• **TASK TO CARRY OUT**
From the entries that follow, copy exactly the lines beginning at the line holding "Sr_Zr–Ta_Zr(-1)) 0.43 eV |" and continuing through the line holding "N_O–Si_La(+6)) 0.83 eV |".

• **DATA TO PROCESS**

== == ==

Calculated results with some random noise added

| crystal | symmetry | case | method | remark | result |
|---|---|---|---|---|---|
| 4H-carborundum | - | vacancy–Si defect pair (V_C–Si_C) | approximate HSE06 hybrid DFT | Si_C–v_C can rearrange into a lower defect | binding energy (positive if they attract) (Si_C(0) + v_C(+1) → Si_C–v_C(+1)) 0.99 eV |
| baddeleyite (zirconium(IV) oxide) | - | Ta–Sr defect pair (Ta_Zr–Sr_Zr) | approximate HSE06 hybrid DFT | - | binding energy (positive if they attract) (Sr_Zr(-2) + Ta_Zr(+1) → Sr_Zr–Ta_Zr(-1)) 0.43 eV |
| monoclinic HfO2 | P21/c | Sn on Hf's site next to Y on Hf's site | approximate HSE06 hybrid DFT | - | binding energy (positive if they attract) (Sn_Hf(0) + Y_Hf(-1) → Sn_Hf–Y_Hf(-1)) -0.02 eV |
| hexagonal boron nitride | - | O–O defect pair (O_N–O_N) | approximate HSE06 hybrid DFT | - | binding energy (positive if they attract) (O_N(+1) + O_N(+1) → O_N–O_N(+2)) -0.83 eV |
| beta-Ga2O3 | C2/m | Ca on Ga's site next to interstitial H | approximate HSE06 hybrid DFT | - | binding energy (positive if they attract) (Ca_Ga(0) + H_i(+1) → Ca_Ga–H_i(+1)) 0.49 eV |
| HfSiO4 | I41/amd | La on Hf's site next to Si on Hf's site | approximate HSE06 hybrid DFT | - | binding energy (positive if they attract) (La_Hf(-1) + Si_Hf(-2) → La_Hf–Si_Hf(-3)) 0.15 eV |
| InGaZnO4 | P2/m | Al on Zn's site next to Si on Ga's site, an ordered alloy | approximate HSE06 hybrid DFT | - | binding energy (positive if they attract) (between neutral defects) -0.25 eV |
| α-quartz germanium(IV) oxide | - | vacancy–P defect pair (V_O–P_Ge) | approximate HSE06 hybrid DFT | P_Ge–v_O(+3) has rearranged away from the named sites; P_Ge–v_O(+3) may not be converged | binding energy (positive if they attract) (P_Ge(+1) + v_O(+2) → P_Ge–v_O(+3)) -0.74 eV |
| gallium mononitride | - | Ga–Cd defect pair (Gaᵢ–Cd_Ga) | approximate HSE06 hybrid DFT | - | binding energy (positive if they attract) (Fermi level at the conduction band's bottom) 0.65 eV |
| MgO | Fm-3m | Ga on Mg's site next to N on O's site | approximate HSE06 hybrid DFT | - | binding energy (positive if they attract) (Ga_Mg(+1) + N_O(0) → Ga_Mg–N_O(+1)) 0.6 eV |
| A-lanthanum sesquioxide | - | Si–N defect pair (Si_La–N_O) | approximate HSE06 hybrid DFT | N_O–Si_La(+6) may not be converged; the host may rearrange around N_O(+5); N_O(+5) may not be converged | binding energy (positive if they attract) (N_O(+5) + Si_La(+1) → N_O–Si_La(+6)) 0.83 eV |
| cubic diamond (carbon) | - | Mg–B defect pair (Mg_C–B_C) | approximate HSE06 hybrid DFT | - | binding energy (positive if they attract) (B_C(-1) + Mg_C(+1) → B_C–Mg_C(0)) 1.81 eV |
| gallium monoarsenide | - | Te–Te defect pair (Te_As–Te_As) | approximate HSE06 hybrid DFT | - | binding energy (positive if they attract) (between neutral defects) -0.44 eV |
| HfZrO4 | Pc | La on Zr's site next to Mg on Hf's site, an ordered alloy | approximate HSE06 hybrid DFT | the host may rearrange around La_Zr–Mg_Hf(0); the host may rearrange around Mg_Hf(+1); a lower state of Mg_Hf(+1) may be missing | binding energy (positive if they attract) (La_Zr(-1) + Mg_Hf(+1) → La_Zr–Mg_Hf(0)) 1.57 eV |
| corundum (aluminum(III) oxide) | - | Zr–Ti defect pair (Zr_Al–Ti_Al) | approximate HSE06 hybrid DFT | - | binding energy (positive if they attract) (Fermi level at mid-gap) 0.37 eV |
| zinc-blende CdTe | F-43m | Cl on Te's site next to a vacancy of Te | approximate HSE06 hybrid DFT | - | binding energy (positive if they attract) (Cl_Te(+1) + v_Te(+2) → Cl_Te–v_Te(+3)) -0.29 eV |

== == ==

• **SOLUTION TO THIS TASK**
| baddeleyite (zirconium(IV) oxide) | - | Ta–Sr defect pair (Ta_Zr–Sr_Zr) | approximate HSE06 hybrid DFT | - | binding energy (positive if they attract) (Sr_Zr(-2) + Ta_Zr(+1) → Sr_Zr–Ta_Zr(-1)) 0.43 eV |
| monoclinic HfO2 | P21/c | Sn on Hf's site next to Y on Hf's site | approximate HSE06 hybrid DFT | - | binding energy (positive if they attract) (Sn_Hf(0) + Y_Hf(-1) → Sn_Hf–Y_Hf(-1)) -0.02 eV |
| hexagonal boron nitride | - | O–O defect pair (O_N–O_N) | approximate HSE06 hybrid DFT | - | binding energy (positive if they attract) (O_N(+1) + O_N(+1) → O_N–O_N(+2)) -0.83 eV |
| beta-Ga2O3 | C2/m | Ca on Ga's site next to interstitial H | approximate HSE06 hybrid DFT | - | binding energy (positive if they attract) (Ca_Ga(0) + H_i(+1) → Ca_Ga–H_i(+1)) 0.49 eV |
| HfSiO4 | I41/amd | La on Hf's site next to Si on Hf's site | approximate HSE06 hybrid DFT | - | binding energy (positive if they attract) (La_Hf(-1) + Si_Hf(-2) → La_Hf–Si_Hf(-3)) 0.15 eV |
| InGaZnO4 | P2/m | Al on Zn's site next to Si on Ga's site, an ordered alloy | approximate HSE06 hybrid DFT | - | binding energy (positive if they attract) (between neutral defects) -0.25 eV |
| α-quartz germanium(IV) oxide | - | vacancy–P defect pair (V_O–P_Ge) | approximate HSE06 hybrid DFT | P_Ge–v_O(+3) has rearranged away from the named sites; P_Ge–v_O(+3) may not be converged | binding energy (positive if they attract) (P_Ge(+1) + v_O(+2) → P_Ge–v_O(+3)) -0.74 eV |
| gallium mononitride | - | Ga–Cd defect pair (Gaᵢ–Cd_Ga) | approximate HSE06 hybrid DFT | - | binding energy (positive if they attract) (Fermi level at the conduction band's bottom) 0.65 eV |
| MgO | Fm-3m | Ga on Mg's site next to N on O's site | approximate HSE06 hybrid DFT | - | binding energy (positive if they attract) (Ga_Mg(+1) + N_O(0) → Ga_Mg–N_O(+1)) 0.6 eV |
| A-lanthanum sesquioxide | - | Si–N defect pair (Si_La–N_O) | approximate HSE06 hybrid DFT | N_O–Si_La(+6) may not be converged; the host may rearrange around N_O(+5); N_O(+5) may not be converged | binding energy (positive if they attract) (N_O(+5) + Si_La(+1) → N_O–Si_La(+6)) 0.83 eV |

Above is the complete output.